§ Your goal:
Quote, word for word, every line starting at the line that contains "D_0 3.47 eV" and ending with the last line of the records; include both of these lines and no others.
(Data shown)
* bulk InF3 [R-3c], etch reaction InF3(s) + 3 H(Me2amd)(g) → In(Me2amd)3(g) + 3 HF(g) (Me2amd = N,N'-dimethylacetamidinate): rev-vdW-DF2//r2SCAN+rVV10 (remark: only r2SCAN+rVV10 has a lab check's verdict) overall energy of reaction per atom etched 2.45 eV
* 3-atom Co cluster on the Cu(111) surface, lowest flat-lying form: r2SCAN+rVV10 d<sub>min</sub>(Co-Co) in the cluster 2.38 angstrom, nearest-neighbor distance to a surface Cu atom 2.36 angstrom, cluster charge by Bader (QTAIM) partitioning 0.39 e, sum of the Hirshfeld spin moments of the cluster atoms 6.3 Bohr magnetons, energy to detach the cluster from the support with its shape held frozen (positive if bound) 6.19 eV
* 2H-MoSe<sub>2</sub>:V (P63/mmc, [V] = 5.0×10²⁰ cm⁻³, 3.12% of Mo sites), bulk layered crystal, periodic array of neutral dopants, at the undoped r2SCAN+rVV10 lattice, no spin-orbit coupling: LAK on r2SCAN+rVV10 geometries (remark: not checked against measurements; the sampled k-points may miss some valleys) Fermi level position below the valence band maximum of the undoped host at the same hole concentration with a jellium background 0.243 eV
* bare Co(0001), surface Co atom (bonded to 9 Co, and to Cl of the adsorbate; 0.1 Å above the adsorbate-free surface's top heavy atom; one of 6 alike) beside intact adsorbed MoCl5, coverage 1.19 per nm²: r2SCAN ΔSCF on r2SCAN+rVV10 geometries (remark: its lab check passed, but had no case like this; at best metastable, as a reacted form is lower; about the mean of a spin-split line) Co 2p3/2 core-level shift with respect to the substrate line -0.20 eV, Co 2p3/2 BE shift from the substrate line (initial-state part only) -0.18 eV, Co 2p3/2 core-level shift from the substrate line (final-state part only) -0.02 eV
* a-InGaZnO<sub>4</sub> obtained at a quenching rate of 270 K ps⁻¹, O atom (bonded to 2 In and 1 Zn; to 2 In and 2 Zn without the defect; 3.41 Å from the defect) at an O vacancy holding two H (charge +2; as one H on metal and a hydroxyl; the missing O was bonded to 1 In, 1 Ga and 2 Zn; nearest metals Ga at 1.8 Å, Zn at 2.1 Å, In at 2.3 Å, Zn at 2.5 Å and Zn at 3.3 Å): DFT-r2SCAN (remark: such values missed their lab check; a learned potential made the glass) oxygen-17 quadrupolar coupling C_Q 4.47 MHz, electric-field-gradient (EFG) asymmetry η 0.44
* clean Si(001)-(2×1) surface, reaction BH3(g) → BH2* + H* (dissociative adsorption) at neighbouring atoms of two dimers in one row (bare Si and bare Si), 2.36 nm² cell: rev-vdW-DF2//r2SCAN+rVV10 (remark: not checked against measurements; the path was followed in a higher electronic state) E(product) − E(separated reactants) -1.68 eV
* F<sub>2</sub>(ads) on freestanding ML-MoS<sub>2</sub>, coverage 0.72 per nm², intact: r2SCAN+rVV10 (remark: not checked against measurements; at best metastable, as a reacted form is lower in r2SCAN+rVV10) adsorption energy E<sub>ads</sub> (negative = exothermic) -0.12 eV
* gas-phase reaction BH2F → BF + H2: rev-vdW-DF2//PBE0-D3(BJ) (remark: not checked against measurements) ΔH<sub>rxn</sub> at 298 K 206.0 kJ/mol
* a-Ga-Zn-O (cation ratio Ga:Zn = 1:2), O atom (bonded to 2 Ga and 2 Zn at 1.92 to 2.24 Å), defect-free, quenched sample 1: DFT-r2SCAN (remark: such values missed their lab check; a learned potential made the glass) oxygen-17 quadrupolar coupling C_Q -3.19 MHz, electric-field-gradient (EFG) asymmetry η 0.81
* clean W(110) surface, SiH3(NSi2H6) adsorbed on a full inhibitor layer of (dimethylamino)trimethylsilane (bound by SiMe3(NMe2) → SiC5H14N* + ½ H2; 2.0 per nm²), less one molecule per cell,, 1.48 nm² cell: transition-state theory on optB88-vdW//r2SCAN+rVV10 (remark: not checked against measurements; with estimated vibrations) activation energy of non-dissociative desorption at 250 °C (Arrhenius) 5.56 eV, log10 of the molecular desorption rate constant in s⁻¹ at 150 °C -44.7, log10 of the molecular desorption rate constant in s⁻¹ at 250 °C -32.0, log10 of the molecular desorption rate constant in s⁻¹ at 350 °C -23.4
* bare TiN(100) slab, reaction Mo(PhEt)2 → Mo(PhEt)* + PhEt* (Mo(PhEt)2 = bis(ethylbenzene)molybdenum), 1.16 nm² cell: optB88-vdW//r2SCAN+rVV10 (remark: r2SCAN+rVV10 missed its lab check on barriers; a structure isn't fully relaxed; from a constrained structure, not a true saddle) transition-state energy relative to the separated reactants -0.16 eV
* reaction RhCp(CO)2* → Rh(CO)2* + (Cp)* on Rh(111): harmonic transition-state theory on RPBE//rev-vdW-DF2 (remark: it probably has a faster way to split; DFT didn't follow the whole path) log10 of the rate constant of the forward reaction in s⁻¹ at 200 °C 6.4, log10 of the rate constant of the forward reaction in s⁻¹ at 300 °C 7.4, log10 of the rate constant of the forward reaction in s⁻¹ at 400 °C 8.2, log₁₀(k_−1/s⁻¹), reverse step, per site with θ = 1 for each reacting adsorbate, T = 300 °C 6.1, log10 of the reactive uptake coefficient per gas-surface collision at T = 300 °C 0.0
* isolated Rh atom on defective free-standing ML InSe (one V_Se, upper face), where it lands from above: r2SCAN+rVV10 (remark: this method missed its lab check) vertical displacement from the sheet midplane, upward positive 2.69 angstrom
* an adlayer of Cp on Al/Sc-terminated Al3Sc(111), 2.03 nm² cell: rev-vdW-DF2 (remark: the surface itself rearranges; at best metastable in rev-vdW-DF2; a forced packing, past saturation) work function at a coverage of 3.9 per nm² 4.13 eV, mean net charge per adsorbate from Bader analysis, coverage 3.9 per nm² -0.64 e
* HCN* on Co/Si-terminated CoSi<sub>2</sub>(110): r2SCAN+rVV10//rev-vdW-DF2 (remark: the same calculation in rev-vdW-DF2 missed its lab check) E<sub>ads</sub> (negative if bound) -1.75 eV, energy of formation from CH<sub>4</sub>(g), NH<sub>3</sub>(g) and H<sub>2</sub>(g) 1.84 eV
* gas-phase dissociative attachment (e + Ti(CF<sub>3</sub>)Cl<sub>3</sub> → CF<sub>3</sub>⁻ + TiCl<sub>3</sub>): B2GP-PLYP-D3(BJ)//ωB97X-D3(BJ) (remark: not checked against measurements) thermodynamic energy threshold E<sub>thr</sub> at 0 K 0.44 eV
* Ru(0001) clean surface, reaction Cu(acac)2 → Cu(acac)* + acac* (dissociative adsorption), 1.01 nm² cell: r2SCAN+rVV10 (remark: not checked against measurements) E(product) − E(separated reactants) -3.59 eV
* gas-phase reaction Sr(allyl)2 → Sr(allyl) + allyl: r2SCAN-D4//PBE0-D3(BJ) (remark: not checked against measurements) BDE at 298 K 221.5 kJ/mol
* Si2N2O [Cmc21], vacancy of O next to a vacancy of Si, charge -3, spin 1/2, about C1 symmetry, nucleus: O with 2 Si at 1.63 Å, 4.28 Å from the atom with the most spin: DFT-HSE06 isotropic hyperfine interaction with the oxygen-17 nucleus -3.91 MHz, ¹⁷O anisotropic HFCC A<sub>aniso</sub> (A∥ = A<sub>iso</sub> + 2A_aniso) -0.73 MHz, oxygen-17 quadrupole coupling constant (QCC) -5.51 MHz, EFG asymmetry (V<sub>xx</sub> − V<sub>yy</sub>)/V<sub>zz</sub> 0.05, site spin magnetisation (Voronoi-cell integration) 0.005 electrons, l = 1 component of the spin population in the atom's PAW sphere 0.003 electrons
* beta-trisilicon tetranitride, H-Ti pair (H<sub>i</sub>–Ti<sub>Si</sub>), charge 0, Cs symmetry, local vibrational mode: the 2nd highest of 3, a bend or wag of H across its bond to N: RPBE at r2SCAN's lattice (remark: may lie within the host's longitudinal optical band) harmonic vibrational frequency 1118 cm⁻¹
* pre-reactive complex in the gas-phase reaction of HCl with SiH(NH<sub>2</sub>)<sub>3</sub> to give H<sub>2</sub> and SiCl(NH<sub>2</sub>)<sub>3</sub>, singlet; second reactant: a molecular model of a hydride on nitride; surface modeled: silicon nitride: r2SCAN-D4//ωB97X-D3(BJ) (remark: not checked against measurements) H(298 K) − ΣH(free reactants, 298 K) -39.9 kJ/mol
* the gas-phase reaction Zr(NEtMe)4 → ZrH(NEtMe)3 + MeN=CHMe: PBE0-D3(BJ) size of the imaginary frequency along the reaction coordinate at the transition state 137 cm⁻¹, C···H separation in the TS structure for the bond undergoing scission 2.072 angstrom, Zr···N separation in the TS structure for the bond undergoing scission 2.494 angstrom, internuclear distance of the partially formed Zr-H bond in the activated complex 1.954 angstrom
* one Mo atom on substrate-free monolayer 1H-MoSe<sub>2</sub> with an isolated O_Se point defect in the top Se sublayer: rev-vdW-DF2 on r2SCAN+rVV10 geometries (remark: not checked against measurements; assumes that the spin changes freely) permeation barrier across the sheet, referenced to the lowest-energy site 2.09 eV
* Ta vacancy in a stack of amorphous Al2O3 between TaN(001) electrodes with 4.8 more O per nm², in the electrode's outer plane at interface 1, at a site bonded to 5 N + 1 O, 8.0×10¹³ per cm²: DFT-r2SCAN (remark: one site in one model; only its sign was checked against measurements) electron barrier shift (positive for an increase in effective work function) 0.24 eV
* the aqueous cleavage of the Sb-O bond of Sb(OH)2-OSb(OH)2 (a cluster model of the native oxide of a III-V compound of Sb) by water, 3 further explicit waters, in pure water, an alternative to the lowest path found, associative path: PBE0-D3(BJ)/SMD//B3LYP-D4 (remark: this method missed its lab check; rough, as a constrained structure stands in for a saddle) Gibbs free energy barrier at 25 °C (largest rise from the reactants or any preceding minimum) 70.0 kJ/mol
* gas-phase reaction AlH2(tBu) → AlH3 + Me2C=CH2: ωB97M(2)//PBE0-D3(BJ) (remark: not checked against measurements) heat of reaction at 298 K (ΔH, negative if exothermic) 85.9 kJ/mol
* perovskite SrTiO3 with 1 Ti for Sr and 1 Sr vacancy in 8 formula units, lowest arrangement found, stress-free, space group P1, pseudocubic axes a ≤ b ≤ c: r2SCAN+rVV10 (remark: not checked against measurements; functionals give different space groups; the cell is polar, so this may be a frozen ferroelectric's response; omits the quantum motion that keeps real SrTiO3 non-polar; includes local shifts around the defects) ionic contribution to the polarization based on formal charges 46.4 μC/cm2
* bare cubic TaN(100), distorted versus amorphous SiO2 with 4.1 OH per nm², initial uptake of methoxo(methyl)bis(methylcyclopentadienyl)hafnium with no inhibitor, precursor at 10 Pa: transition-state theory on optB88-vdW//r2SCAN+rVV10 (no better than guessing on published processes) (remark: r2SCAN+rVV10 missed its lab check on sticking probabilities; first steps on ideal surfaces, not a film's selectivity; one patch of a glass that a learned potential made; the reference surface relaxed to a lower form; the slab has a lower form; this approach missed its lab check on selectivity; uptake on TaN(100) may be too high) log₁₀ of the uptake selectivity ratio, TaN(100) over SiO<sub>2</sub>, at 150 °C 0.0, log₁₀ of the uptake selectivity ratio, TaN(100) over SiO<sub>2</sub>, at 250 °C 0.0
* gaseous AlH2(nBu), name: butyldihydridoaluminium: ωB97M-V//ωB97X-D3(BJ) C 2p contribution to the hole orbital after ionisation without geometry relaxation 57 %, H 1s contribution to the hole orbital after ionisation without geometry relaxation 25 %, Al 3p contribution to the hole orbital after ionisation without geometry relaxation 13 %, r<sub>rms</sub> of the orbital vacated on vertical ionisation 1.8 angstrom
* Mo(OH) → Mo + OH (gas phase): PBE0-D3(BJ)//ωB97X-D3(BJ) (remark: not checked against measurements) D_0 3.47 eV
* free-standing (110) slab of monoclinic (P21/c) ZrO<sub>2</sub> with 8 cation layers, bare: r2SCAN+rVV10 (remark: not checked against measurements) surface stress along the 5.29 Å cell edge (tensile positive) -2.70 N/m, surface stress ⊥ 5.29 Å cell edge (+ tensile, − compressive) 1.62 N/m, absolute off-diagonal component of the surface stress tensor, with one axis along the 5.29 Å cell edge 0.20 N/m
* the reaction C2H6* → 2 CH3* on Si/Ti-terminated C54-TiSi2(131) (axes a < b < c): rev-vdW-DF2 (remark: not checked against measurements) energy of reaction with all species adsorbed separately 0.13 eV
(End Data shown)
§ Output for this task:
* Mo(OH) → Mo + OH (gas phase): PBE0-D3(BJ)//ωB97X-D3(BJ) (remark: not checked against measurements) D_0 3.47 eV
* free-standing (110) slab of monoclinic (P21/c) ZrO<sub>2</sub> with 8 cation layers, bare: r2SCAN+rVV10 (remark: not checked against measurements) surface stress along the 5.29 Å cell edge (tensile positive) -2.70 N/m, surface stress ⊥ 5.29 Å cell edge (+ tensile, − compressive) 1.62 N/m, absolute off-diagonal component of the surface stress tensor, with one axis along the 5.29 Å cell edge 0.20 N/m
* the reaction C2H6* → 2 CH3* on Si/Ti-terminated C54-TiSi2(131) (axes a < b < c): rev-vdW-DF2 (remark: not checked against measurements) energy of reaction with all species adsorbed separately 0.13 eV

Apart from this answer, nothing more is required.